* **Exercise goal**: Take the entries that follow and return exactly the lines from the one holding "reaction TaCp(CO)4(g) +" through the one holding "MnCu2Ga (No. 123), neutral", both included. Nothing else is needed.

Collected data entries:
First-principles data

compound; case; functional; remark; electronic reaction energy [eV]; reaction free energy with each gas at 1 bar (200 °C) [eV]; reaction free energy with each gas at 1 bar (300 °C) [eV]; reaction free energy with each gas at 1 bar (400 °C) [eV]
reaction MoHCp(CO)3(g) + 3/4 chd(g) → Mo(s) + 3/4 C6H6(g) + CpH(g) + 3/8 CH2CHCCH(g) + 3/2 CO2(g); chd: 1,3-cyclohexadiene; r2SCAN+rVV10//rev-vdW-DF2; this method missed its lab check, putting depositions too far uphill; 0.11; -1.03; -1.27; -1.51
reaction TaCp(CO)4(g) + 9/2 [Al(CH3)2Cl]2(g) + 5 H2(g) → Al3Ta(s) + 6 Al(CH3)3(g) + CpH(g) + 4 CO(g) + 9 HCl(g); -; RPBE//rev-vdW-DF2; this method missed its lab check, putting depositions too far uphill; 16.71; 9.00; 7.50; 6.03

MnCu2Ga (No. 123), neutral Mn_Cu center, 32-atom supercell, elemental reference states by PBEsol -> formation energy 0.48 eV
UPS (No. 129), Sb_S center, with 6.25% antimony by HSE06 -> net magnetic moment of the simulation cell (spin only) 35.09 μ_B, largest atomic spin magnetic moment 2.156 μ_B
BaSr4Ca8(100) slab (No. 12), 12.6 Å thick by LDA (remark: doubtful: it includes the strain energy of another functional's geometry) -> surface energy 0.75 J/m²
Os7Ru2As6 (R3) by r²SCAN+SOC -> electronic DOS in a window of about ±0.4 eV centered on the Fermi energy 0.679 states/eV per atom
RhNiP (P4/nmm), (100) surface, 3.5 Å film by r²SCAN+rVV10 -> electronic DOS in a window of about ±0.2 eV centered on the Fermi energy 0.422 states/eV per atom
Y5Ir3 (No. 193), Hf_Y center (14-fold site), 1 out of 20 by PBEsol -> electronic DOS in a window of about ±0.4 eV centered on the Fermi energy 0.725 states/eV per atom
SmPtSi (No. 109) by mTASK -> magnetic moment per atom 1.89 μ_B/atom
ordered HfAl2.5Ga0.5 (No. 21) by BEEF-vdW -> electronic DOS in a window of about ±0.4 eV centered on the Fermi energy 0.346 states/eV per atom, E_mix (ref. HfGa3 and HfAl3, both I4/mmm) 7.974 meV atom⁻¹
copper germanium sulfide (Cu2GeS3) (No. 44), Cl_S center (next to 3 Cu and 1 Ge), 1 out of 15 by LDA (remark: doubtful: it includes the strain energy of another functional's geometry) -> energy of substitution 0.50 eV
ZrInSn(001) slab (No. 63), 4.2 Å thick by LDA (remark: doubtful) -> electronic DOS in a window of about ±0.2 eV centered on the Fermi energy 0.481 states/eV per atom
TiNbV (No. 129), neutral v_Nb center, 24-atom supercell, elemental reference states by r²SCAN -> formation energy 2.17 eV
Ge11Si5 (P1), As substituting for Ge (site 1 of 11), 1 in 44 by LDA -> theoretical largest spacing between adjacent energy levels near the Fermi level 0.334 eV, theoretical HOMO-LUMO gap 0.000 eV
Co2NiPt7Cu6 (P1) by PBEsol -> theoretical density 15.47 g/cm^3, mean nearest-neighbor separation 2.520 Å, length of lattice vector a 4.636 Å, length of lattice vector b 5.388 Å, cell length c 9.010 Å, mean Ni–neighbor distance (12 nearest neighbors) 2.695 Å
CsRbBi2O5 (No. 1) by PBEsol -> theoretical density 5.828 g/cm^3, mean nearest-neighbor separation 2.266 Å, length of lattice vector a 5.873 Å, length of lattice vector b 6.659 Å, cell length c 6.757 Å, mean Cs–neighbor distance (4 nearest neighbors) 3.007 Å
Rh5NiIn6 (No. 10), neutral V_Rh center (site 2 of 3), 24-atom supercell by TM -> electronic DOS in a window of about ±0.4 eV centered on the Fermi energy 0.463 states/eV per atom
ScNiSn (P-62m) by r²SCAN+rVV10 -> electronic DOS in a window of about ±0.4 eV centered on the Fermi energy 0.366 states/eV per atom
Calculations on Hf$_2$N$_2$O in C2/m, #12 (+2% biaxial strain in the (001) plane, other dimensions held) with r²SCAN yield a mean NN distance of 2.132 Å, a shortest center-to-vertex distance in the Hf coordination polyhedron of 2.062 Å and a longest Hf–X distance (X = first-shell neighbor) of 2.431 Å. Calculations on CmO$_2$ in Fm$\bar{3}$m, #225 (-1.5% biaxial strain in the (111) plane, other dimensions held) with GGA-PBEsol yield a mean NN distance of 2.288 Å, a d$_{min}$(Cm–1NN) of 2.288 Å and a maximum distance from Cm to its first-shell neighbors of 2.313 Å. With r²SCAN+D3(BJ), we obtain for TaTi$_4$S$_7$Se$_3$ in P3m1, #156 (on the lattice of TaSn4S7Se3) a mean NN distance of 2.505 Å and a Ti-site bond length averaged over the 6 nearest neighbours of 2.506 Å. With GGA-PBEsol, we obtain for TiVGe in P$\bar{6}$2m, #189 (on the lattice of TiCoGe) a mean NN distance of 2.428 Å and a V-site bond length averaged over the 12 nearest neighbours of 2.639 Å. Calculations on Ti$_5$Pt$_{11}$ in P4mm, #99 (on the lattice of Ti5Al11) with GGA-PBEsol yield a mean NN distance of 2.753 Å and a Pt-site bond length averaged over the 12 nearest neighbours of 2.804 Å. With GGA-PBEsol, we obtain for Mn$_2$Mo$_3$Pt$_2$Ni$_3$ in P4/mmm, #123 (+2% biaxial strain in the (110) plane, other dimensions held) a mean NN distance of 2.618 Å, a shortest center-to-vertex distance in the Mo coordination polyhedron of 2.633 Å and a longest Mo–X distance (X = first-shell neighbor) of 2.802 Å. With GGA-PBEsol, we obtain for TiSiC2 in P63mc (+3.6% shear strain between [0001] and [11-20]) a mean NN distance of 1.911 Å, a shortest center-to-vertex distance in the Ti coordination polyhedron of 1.961 Å and a longest Ti–X distance (X = first-shell neighbor) of 2.103 Å. With r²SCAN, we obtain for VNiSi in Pnma, #62 (+0.75% shear strain between [001] and [100]) a mean NN distance of 2.330 Å, a shortest center-to-vertex distance in the V coordination polyhedron of 2.502 Å and a longest V–X distance (X = first-shell neighbor) of 3.232 Å. Calculations on Mg$_2$Zn$_3$S$_2$Se$_3$ in Imm2, #44 (+2% biaxial strain in the (010) plane, other dimensions held) with HSE yield a mean NN distance of 2.476 Å, a shortest center-to-vertex distance in the Mg coordination polyhedron of 2.480 Å and a longest Mg–X distance (X = first-shell neighbor) of 2.593 Å. Calculations on InSbO4 in Cmmm (on the lattice of BiSbO4) with r²SCAN yield a mean NN distance of 2.099 Å and an In-site bond length averaged over the 6 nearest neighbours of 2.271 Å. Calculations on Pt$_2$CoAl$_2$ in I4/mmm, #139 (on the lattice of Ru2CoAl2) with r²SCAN yield a mean NN distance of 2.509 Å and a Pt-site bond length averaged over the 14 nearest neighbours of 2.763 Å. With r²SCAN+rVV10, we obtain for Sn5Se6 in R-3m (+2% biaxial strain in the (0001) plane, other dimensions held) a mean NN distance of 2.853 Å, a shortest center-to-vertex distance in the Sn coordination polyhedron of 2.793 Å and a longest Sn–X distance (X = first-shell neighbor) of 3.234 Å.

* **Solution to this task**:
reaction TaCp(CO)4(g) + 9/2 [Al(CH3)2Cl]2(g) + 5 H2(g) → Al3Ta(s) + 6 Al(CH3)3(g) + CpH(g) + 4 CO(g) + 9 HCl(g); -; RPBE//rev-vdW-DF2; this method missed its lab check, putting depositions too far uphill; 16.71; 9.00; 7.50; 6.03

MnCu2Ga (No. 123), neutral Mn_Cu center, 32-atom supercell, elemental reference states by PBEsol -> formation energy 0.48 eV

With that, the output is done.